- _WHAT THE TASK ASKS_
In the records that follow, the lines from the one containing "Pd -10.021 -3.315 -8.251" to the one containing "Cu -6.756 5.018 -7.38", inclusive, are to be given again exactly.

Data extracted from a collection

Cu -7.492 -5.082 -9.223
Cu -7.47 1.679 -9.132
Pd -16.134 -3.383 -8.452
Pd -16.077 -0.033 -8.386
Pd -16.087 3.376 -8.4
Pd -10.021 -3.315 -8.251
Pd -10.183 0.039 -8.295
Pd -10.181 3.294 -8.292
Pd -10.031 6.65 -8.255
Cu -12.716 -1.765 -7.486
Cu -12.717 5.08 -7.495
Cu -6.703 -1.698 -7.357
Cu -6.701 5.022 -7.378
S -15.013 -1.766 -7.166
S -15.014 5.099 -7.171
S -8.994 -1.552 -7.054
S -8.996 4.891 -7.055
K -13.835 -5.081 -6.957
S -7.083 -5.087 -6.967
S -13.176 1.666 -7.039
S -6.994 1.667 -6.893
S -5.738 -3.535 -6.568
S -11.869 0.116 -6.634
S -11.867 3.214 -6.633
S -5.68 0.091 -6.507
S -5.68 3.244 -6.51
S -11.426 -3.223 -6.346
S -10.021 -2.064 -5.299
S -3.496 -1.805 -5.06
K -9.717 1.672 -4.916
K -3.617 1.677 -4.546
K -6.504 -1.73 -3.741
K -12.708 -1.607 -3.624
S -12.626 1.677 -3.417
S -6.968 1.679 -3.025
S -10.336 -0.125 -1.907
S -4.371 -0.133 -1.766
Pd -11.973 -0.025 -0.194

K in place of one S atom (Cu8K9Pd8S39, charge -1), loosely relaxed in r2SCAN+rVV10:
64
Lattice="-4.1578 6.751 -8.2556 -4.1578 -6.751 -8.2556 -11.9673 0 -0.124" pbc="T T T"
Pd -14.233 -0.07 -16.477
S -15.859 -0.022 -14.838
S -9.907 0.092 -14.835
S -13.467 -1.844 -13.271
S -7.615 -1.603 -13.33
K -13.888 1.667 -13.029
K -8.113 1.683 -12.474
K -16.585 -1.66 -12.18
K -10.617 -1.739 -11.944
S -16.9 1.668 -11.651
S -10.996 1.677 -11.524
S -14.513 -3.28 -10.158
S -14.543 -0.109 -10.137
S -14.549 3.437 -10.149
S -8.512 -3.276 -9.998
S -8.542 -0.123 -9.952
S -8.542 3.455 -9.947
Cu -13.357 -5.1 -9.799
S -13.214 -1.679 -9.754
S -13.219 5.003 -9.762
S -5.236 -5.08 -9.566
S -7.19 -1.687 -9.641
S -7.188 5.017 -9.639
S -11.287 1.669 -9.508
S -5.279 1.668 -9.513
S -11.201 -5.083 -9.318
Cu -7.499 -5.082 -9.204
Cu -13.573 1.672 -9.192
Cu -7.547 1.666 -9.073
Pd -16.161 -3.354 -8.467
Pd -16.128 3.352 -8.407
Pd -10.173 -0.007 -8.264
Pd -4.168 -0.012 -8.277
Pd -10.176 3.351 -8.265
Pd -10.075 -3.344 -8.22
Cu -12.735 -1.742 -7.575
Cu -12.738 5.085 -7.588
Cu -6.757 -1.684 -7.387
Cu -6.756 5.018 -7.38
S -15.032 -1.708 -7.193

- _YOUR SOLUTION_
Pd -10.021 -3.315 -8.251
Pd -10.183 0.039 -8.295
Pd -10.181 3.294 -8.292
Pd -10.031 6.65 -8.255
Cu -12.716 -1.765 -7.486
Cu -12.717 5.08 -7.495
Cu -6.703 -1.698 -7.357
Cu -6.701 5.022 -7.378
S -15.013 -1.766 -7.166
S -15.014 5.099 -7.171
S -8.994 -1.552 -7.054
S -8.996 4.891 -7.055
K -13.835 -5.081 -6.957
S -7.083 -5.087 -6.967
S -13.176 1.666 -7.039
S -6.994 1.667 -6.893
S -5.738 -3.535 -6.568
S -11.869 0.116 -6.634
S -11.867 3.214 -6.633
S -5.68 0.091 -6.507
S -5.68 3.244 -6.51
S -11.426 -3.223 -6.346
S -10.021 -2.064 -5.299
S -3.496 -1.805 -5.06
K -9.717 1.672 -4.916
K -3.617 1.677 -4.546
K -6.504 -1.73 -3.741
K -12.708 -1.607 -3.624
S -12.626 1.677 -3.417
S -6.968 1.679 -3.025
S -10.336 -0.125 -1.907
S -4.371 -0.133 -1.766
Pd -11.973 -0.025 -0.194

K in place of one S atom (Cu8K9Pd8S39, charge -1), loosely relaxed in r2SCAN+rVV10:
64
Lattice="-4.1578 6.751 -8.2556 -4.1578 -6.751 -8.2556 -11.9673 0 -0.124" pbc="T T T"
Pd -14.233 -0.07 -16.477
S -15.859 -0.022 -14.838
S -9.907 0.092 -14.835
S -13.467 -1.844 -13.271
S -7.615 -1.603 -13.33
K -13.888 1.667 -13.029
K -8.113 1.683 -12.474
K -16.585 -1.66 -12.18
K -10.617 -1.739 -11.944
S -16.9 1.668 -11.651
S -10.996 1.677 -11.524
S -14.513 -3.28 -10.158
S -14.543 -0.109 -10.137
S -14.549 3.437 -10.149
S -8.512 -3.276 -9.998
S -8.542 -0.123 -9.952
S -8.542 3.455 -9.947
Cu -13.357 -5.1 -9.799
S -13.214 -1.679 -9.754
S -13.219 5.003 -9.762
S -5.236 -5.08 -9.566
S -7.19 -1.687 -9.641
S -7.188 5.017 -9.639
S -11.287 1.669 -9.508
S -5.279 1.668 -9.513
S -11.201 -5.083 -9.318
Cu -7.499 -5.082 -9.204
Cu -13.573 1.672 -9.192
Cu -7.547 1.666 -9.073
Pd -16.161 -3.354 -8.467
Pd -16.128 3.352 -8.407
Pd -10.173 -0.007 -8.264
Pd -4.168 -0.012 -8.277
Pd -10.176 3.351 -8.265
Pd -10.075 -3.344 -8.22
Cu -12.735 -1.742 -7.575
Cu -12.738 5.085 -7.588
Cu -6.757 -1.684 -7.387
Cu -6.756 5.018 -7.38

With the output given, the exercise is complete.